> [WORK TO BE COMPLETED] Using the data below, return the stretch from the line that contains "When the etch" through the line that contains "When the reaction Cu*", both included, exactly as it stands and nothing beyond it.

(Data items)

DFT results

We ran r2SCAN+rVV10 on Ir_1 on clean RuAl(110) (remark: this method missed its lab check on metal adatoms; the program warned about an electronic state; the slab's magnetism may be an artefact) and found that its E_b of the adatom relative to the free atom (negative = bound) is -6.061 eV.
When substitutional phosphorus on the silicon site (P_Si) in sinoite (disilicon dinitride oxide) is calculated with HSE06 (remark: the host's gap may be too narrow; this method missed its lab check), the trap level E_t − E_v (+1/-1) is 4.68 eV and the trap depth E_c − E_t (+1/-1) is 1.91 eV.
We ran r2SCAN on interstitial boron (B_i) in cubic diamond (carbon) (charge-neutral, 1 unpaired spin) and found that its interatomic separation r(B-C) for the 2 C atoms closest to B is 1.57 Å, its force constant k of the B–C stretch (2 nearest C atoms) is 16.8 eV/Å², its distance between B and its 3rd closest C neighbor is 1.59 Å, its B–C stretching force constant for the 3rd nearest C atom is 14.0 eV/Å², its interatomic distance r(B–C) to the 4th closest C atom is 1.65 Å and its bond-stretching force constant k between B and its 4th closest C atom is 8.0 eV/Å².
When an isolated neutral Zn–Bi atom pair (collision treated classically, repulsive wall only, lowest state found, as a function of relative translational energy) is calculated with scalar-relativistic r2SCAN (remark: not checked against measurements), the transport cross-section σ_tr at E = 100 eV is 4.82 Å², the transport cross-section σ_tr at E = 300 eV is 3.14 Å², the transport cross-section σ_tr at E = 1000 eV is 1.78 Å² and the transport cross-section σ_tr at E = 3000 eV is 0.984 Å².
When polar orthorhombic (Pca21) Hf0.25Zr0.75O2 with Ce on 3.12% of the cation sites (relaxed lattice parameters and positions (zero stress), one Zr24Hf7CeO64 SQS, no configurational averaging) is calculated with r2SCAN+rVV10, the ρ is 7.035 g/cm^3 and the effective polar phonon frequency is 304 cm-1.
We ran harmonic transition-state theory on optB88-vdW//rev-vdW-DF2 on CH2CH(a) → CH2C(a) + H(a) on the Ru(10-15) facet (remark: the same calculation in rev-vdW-DF2 missed its lab check on barriers) and found that its 200 °C forward rate constant, log10(k/s⁻¹) is 10.9, its 300 °C forward rate constant, log10(k/s⁻¹) is 11.4, its 400 °C forward rate constant, log10(k/s⁻¹) is 11.7 and its log10 of the reverse rate constant in s⁻¹ at 300 °C, per site at unit coverages is 4.6.
We ran HSE06 on Cu on Al's site in YAl3N4 [Cm] (an ordered alloy, on the 2a site with 4 N neighbours at a mean 1.96 Å) (remark: this method missed its lab check) and found that its lowest stable defect charge state is -2 e.
When the etch step *Hf + *OH + HI(g) → *Hf-I + H2O(g) (HI turning OH into H2O) on aminated monoclinic HfO2(001), with 3.8 bridging NH2 and 3.8 bridging OH per nm² (A = 1.06 nm² per surface cell) is calculated with HSE06-D3(BJ)//r2SCAN+rVV10 (remark: not checked against measurements; other bonds change too; the surface is metastable, as it has a lower form), the energy barrier of the back reaction from the adsorbed products is 1.41 eV and the max_(i<j) (E_j − E_i) along the reaction path, including desorption is 2.23 eV.
When a Si atom (bonded to 3 Si at 2.34 to 2.54 Å; 2.4 Å from the defect's centre; 1.1 Å into the Si from the interface) at an N vacancy (charge 0; spin moment 1 μB; 1.0 Å into the amorphous Si4O5N2 from the interface) in a stack of Si(001)–Si4O5N2 interface is calculated with HSE06 (remark: one small model of the interface; atoms move off their sites), the Si IAO charge (ground state) is -0.10 e.
When the reaction Cu* + 2 HCl(g) + 2 N2H4(g) → CuCl2(N2H4)2(g) + H2(g) at the added Cu atom (originally bonded to 3 Cu) on Cu(111) with an adatom (1.37 nm² cell) is calculated with RPBE//r2SCAN+rVV10 (remark: not checked against measurements), the energy change of the overall reaction per etched atom is -1.35 eV.
When wurtzite Ga0.75Sc0.25N with La on 8.33% of the cation sites (stress-free, one quasi-random Ga32Sc12La4N48 cell, lowest unconstrained path found for polarization reversal in 48 formula units) is calculated with LDA (remark: not checked against measurements), the barrier height for polarization switching is 74.0 meV per formula unit.
We ran PBEsol + Boltzmann transport with a constant relaxation time on TlMo6Se8 [R-3] (r2SCAN structure) (remark: the same calculation in r2SCAN missed its lab check on Hall coefficients for a constant mean free path; a component's sign depends on the scattering that is assumed) and found that its ordinary Hall effect (OHE) coefficient in a weak a-axis magnetic field at 295 K (negative for electrons) is 2.25 ×10⁻¹⁰ m³/C, its normal Hall coefficient at 295 K in a weak magnetic field parallel to c (negative for n-type conduction) is 1.11 ×10⁻¹⁰ m³/C and its low-field ordinary Hall constant at 295 K, averaged over field directions (positive if hole-like) is 1.87 ×10⁻¹⁰ m³/C.
When gaseous Zn(NEt2)2 (name: bis(diethylamido)zinc) is calculated with r2SCAN-D4//ωB97X-D3(BJ) (remark: not checked against measurements; the ion is at best metastable), the adiabatic electron affinity (EA_a) is -0.13 eV and the negative-ion vertical detachment energy is 1.08 eV.
When substitutional platinum on the titanium site (Pt_Ti) in titanium nitride [Fm-3m] is calculated with RPBE on r2SCAN geometries (remark: not checked against measurements), the Pt impurity formation energy, referenced to bulk Pt and bulk Ti is 6.99 eV.
When loss of one I atom from adsorbed SiFI to the surface, forming SiF* and I*, on Si-terminated NiSi2(111) is calculated with harmonic transition-state theory on r2SCAN+rVV10//rev-vdW-DF2 (remark: the same calculation in rev-vdW-DF2 missed its lab check on barriers; no saddle, as the path falls straight to the products), the 200 °C forward rate constant, log10(k/s⁻¹) is 13.0, the 300 °C forward rate constant, log10(k/s⁻¹) is 13.0, the 400 °C forward rate constant, log10(k/s⁻¹) is 12.9 and the log10 of the reverse rate constant in s⁻¹ at 300 °C, per site at unit coverages is 10.9.
We ran ωB97M-V//ωB97X-D3(BJ) on gaseous Si(SiH3) (name: (silyl)silicon) and found that its multiplicity of the electronic ground state is 2.
We ran optB88-vdW//rev-vdW-DF2 on the reaction cyclo[CCHCHCHCHCH]* → CHCHCHCHCHC* on Ni(111) (remark: the same calculation in rev-vdW-DF2 missed its lab check) and found that its forward activation barrier from the adsorbed reactant is 0.72 eV.
We ran binary-encounter-Bethe (BEB) theory on Hartree-Fock orbitals with an ωB97M-V threshold on gaseous GaCpMe2 (name: (cyclopentadienyl)dimethylgallium) (remark: not checked against measurements) and found that its total electron-impact ionization cross section at the peak is 20.0 Å² and its electron energy E_max at peak ionization cross section is 72 eV.
We ran PBE0-D3(BJ)//ωB97X-D3(BJ) on the gas-phase dissociative ionization e⁻ + ReOF3 → ReOF2⁺ + F + 2 e⁻ (remark: not checked against measurements; a ground state's spin is unsure) and found that its thermodynamic threshold energy at 0 K is 13.63 eV.
When a nickel antisite on the aluminum site (Ni_Al) in nickel monoaluminide [Pm-3m] is calculated with r2SCAN + dilute-defect thermodynamics with r2SCAN vibrations (remark: not checked against measurements), the log10 c_eq (per lattice site) at 400 °C, stoichiometric composition is -5.7, the base-10 logarithm of the equilibrium number of defects per lattice site at 400 °C in off-stoichiometric material with 0.2 at.% excess aluminum is -11.8 and the base-10 logarithm of the equilibrium number of defects per lattice site at 400 °C in off-stoichiometric material with 0.2 at.% excess nickel is -2.7.
We ran HISS + one-dimensional multiphonon theory with HSE06 coupling on interstitial nitrogen (N_i) in zinc oxide (spin state with total moment 2 μB for defect charge +1 and 1 μB for defect charge 0) (remark: such values missed their lab check badly, and real capture can be far faster) and found that its direct nonradiative multiphonon hole capture cross section at T = 300 K, initial charge state 0 is 1.7e-19 cm².
We ran r2SCAN on host Al-O bond close to the interface of an amorphous Al2O3 film on amorphous In3GaZn2O8 (2.8 Å into the amorphous Al2O3 from interface 2, total charge 0, reaction: among the atoms of Al-O + HF, a step that breaks O-Al, Al-O, Al-O and O-H and forms Al-O, Al-O and O-H) (remark: one path at one site in one model; a more direct path may be much lower; an end point may not be fully relaxed; more than one step, with one saddle converged; only H's modes are counted; not checked against measurements) and found that its ZPE correction to the forward barrier (H) is -0.057 eV, its zero-point energy correction to the forward activation energy, with deuterium is -0.041 eV, its zero-point correction to the reverse barrier with hydrogen is -0.067 eV, its zero-point correction to the reverse barrier with deuterium is -0.048 eV, its zero-point energy of the products minus that of the reactants, with hydrogen is 0.010 eV and its reaction ZPE change, products minus reactants, with D is 0.007 eV.
When an isolated pair of neutral S and Tc atoms (lowest electronic state found, positive if the Tc end is positive) is calculated with scalar-relativistic r2SCAN, the permanent dipole moment (PDM) at R = 2 Å is 3.69 D.
We ran r2SCAN-D4//ωB97X-D3(BJ) on the product-complex minimum on the gas-phase potential energy surface for the protolysis PtCl2(CO)2 + HCOOH → Pt(HCOO)Cl(CO)2 + HCl (S = 0) (remark: not checked against measurements) and found that its ΔH_298 with respect to the isolated reactants is 7.8 kJ mol⁻¹.
We ran r2SCAN on chlorine incorporated in place of oxygen in the amorphous Ga2O3 network (O site, pre-defect bonds to Ga of 1.79/1.86/1.98 Å, E_F = E_C, vs. ½Cl2 and ½O2) (remark: a learned potential made the glass; not checked against measurements; one site in one model) and found that its energy of formation for charge state +1 is 3.38 eV.
When Ge–Si bond cleavage in Ge(SiH3)F2-SiH3 (a cluster model of SiGe) by OH⁻ in aqueous solution (1 M etchant, 3 more waters treated explicitly, associative channel) is calculated with PBE0-D3(BJ)/SMD//B3LYP-D4 (remark: this method missed its lab check; the change with temperature is unreliable; ωB97M-V's barriers for Ge and SiGe are far above those from measured etch rates), the log10 of the pseudo-first-order Eyring rate constant per bond in s⁻¹ at 80 °C and 1 mol/L etchant is -3.1.
We ran CCSD(T)//PBE0-D3(BJ) on the gas-phase reaction [ScEt3]2 → 2 ScEt3 (remark: not checked against measurements) and found that its dissociation enthalpy ΔH at 298 K is 212.5 kJ mol⁻¹.
We ran r2SCAN with HSE06 band edges on substitutional copper on the titanium site (Cu_Ti) in tetragonal lead titanate (remark: less sure for a partly filled d or f shell; the host's gap is unsure; this method missed its lab check) and found that its trap level E_t − E_v (-1/-2) is 0.69 eV, its trap depth E_c − E_t (-1/-2) is 2.37 eV, its trap level E_t − E_v (-2/-3) is 2.08 eV and its trap depth E_c − E_t (-2/-3) is 0.97 eV.
We ran binary-encounter-Bethe (BEB) theory on Hartree-Fock orbitals with an ωB97M-V threshold on gaseous SbH2(iPr) (name: dihydrido(isopropyl)antimony) (remark: not checked against measurements) and found that its total electron impact ionisation cross-section at 10 eV is 0.320 Å², its total electron impact ionisation cross-section at 12 eV is 0.982 Å², its total electron impact ionisation cross-section at 15 eV is 2.58 Å², its total electron impact ionisation cross-section at 20 eV is 5.75 Å², its total electron impact ionisation cross-section at 30 eV is 10.1 Å² and its total electron impact ionisation cross-section at 50 eV is 13.2 Å².
When an In atom (bonded to 5 O; 3.28 Å from the defect) at interstitial H (charge -1; as H on metal; nearest metals In at 1.9 Å, In at 1.9 Å, Zn at 2.7 Å, In at 3.2 Å and In at 3.3 Å) in amorphous 3:2:1 indium-gallium-zinc oxide is calculated with HSE06 on r2SCAN geometries (remark: such values missed their lab check, which had only other elements; a learned potential made the glass; usually not the lowest form at this charge), the ¹¹⁵In quadrupolar coupling constant C_Q is -105 MHz.
When a C atom (in C8H8O2Ru; bonded to H, 2 C and Ru; C-C 1.43 to 1.52 Å, C-Ru 2.25 Å; one of 2 alike) of the adsorbed product of the step Ru(chd)(CO)3 → Ru(chd)(CO)2* + CO (chd = 1,3-cyclohexadiene) on hydroxylated α-Al2O3(0001) slab carrying 15.3 bridging OH groups per square nanometer of surface (surface coverage 0.73 nm⁻²) is calculated with r2SCAN ΔSCF on r2SCAN+rVV10 geometries (remark: its lab check passed, but had no case like this; the product may have lower forms), the C 1s XPS peak position on a binding-energy scale zeroed at the adsorbate-free surface's vacuum level and calibrated with one measured line is 288.51 eV.
When the reaction [C2H3O2]* + Mo(CO)6 → [C2H3O2]Mo(CO)5* + CO at a full inhibitor layer of acetic acid (bound by AcOH → C2H3O2* + ½ H2; 7.4 per nm²), less one molecule per cell, on bare W(110) (1.48 nm² cell, gas at 10 Pa) is calculated with transition-state theory on r2SCAN+rVV10 (remark: not checked against measurements; a lower path may exist; with estimated vibrations), the Arrhenius activation energy at 250 °C, relative to the adsorbed state is 1.96 eV, the base-10 logarithm of the Arrhenius A factor for reaction from the adsorbed precursor state in s⁻¹ at 250 °C is 10.0, the decadic logarithm of the rate coefficient in s⁻¹ for reaction out of the adsorbed state at 250 °C is -8.9, the log10 of the backward rate constant (s⁻¹) at 250 °C is 3.8 and the log10 of the reaction probability per impingement at T = 250 °C is -22.9.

> [ANSWER TO THIS EXERCISE]
When the etch step *Hf + *OH + HI(g) → *Hf-I + H2O(g) (HI turning OH into H2O) on aminated monoclinic HfO2(001), with 3.8 bridging NH2 and 3.8 bridging OH per nm² (A = 1.06 nm² per surface cell) is calculated with HSE06-D3(BJ)//r2SCAN+rVV10 (remark: not checked against measurements; other bonds change too; the surface is metastable, as it has a lower form), the energy barrier of the back reaction from the adsorbed products is 1.41 eV and the max_(i<j) (E_j − E_i) along the reaction path, including desorption is 2.23 eV.
When a Si atom (bonded to 3 Si at 2.34 to 2.54 Å; 2.4 Å from the defect's centre; 1.1 Å into the Si from the interface) at an N vacancy (charge 0; spin moment 1 μB; 1.0 Å into the amorphous Si4O5N2 from the interface) in a stack of Si(001)–Si4O5N2 interface is calculated with HSE06 (remark: one small model of the interface; atoms move off their sites), the Si IAO charge (ground state) is -0.10 e.
When the reaction Cu* + 2 HCl(g) + 2 N2H4(g) → CuCl2(N2H4)2(g) + H2(g) at the added Cu atom (originally bonded to 3 Cu) on Cu(111) with an adatom (1.37 nm² cell) is calculated with RPBE//r2SCAN+rVV10 (remark: not checked against measurements), the energy change of the overall reaction per etched atom is -1.35 eV.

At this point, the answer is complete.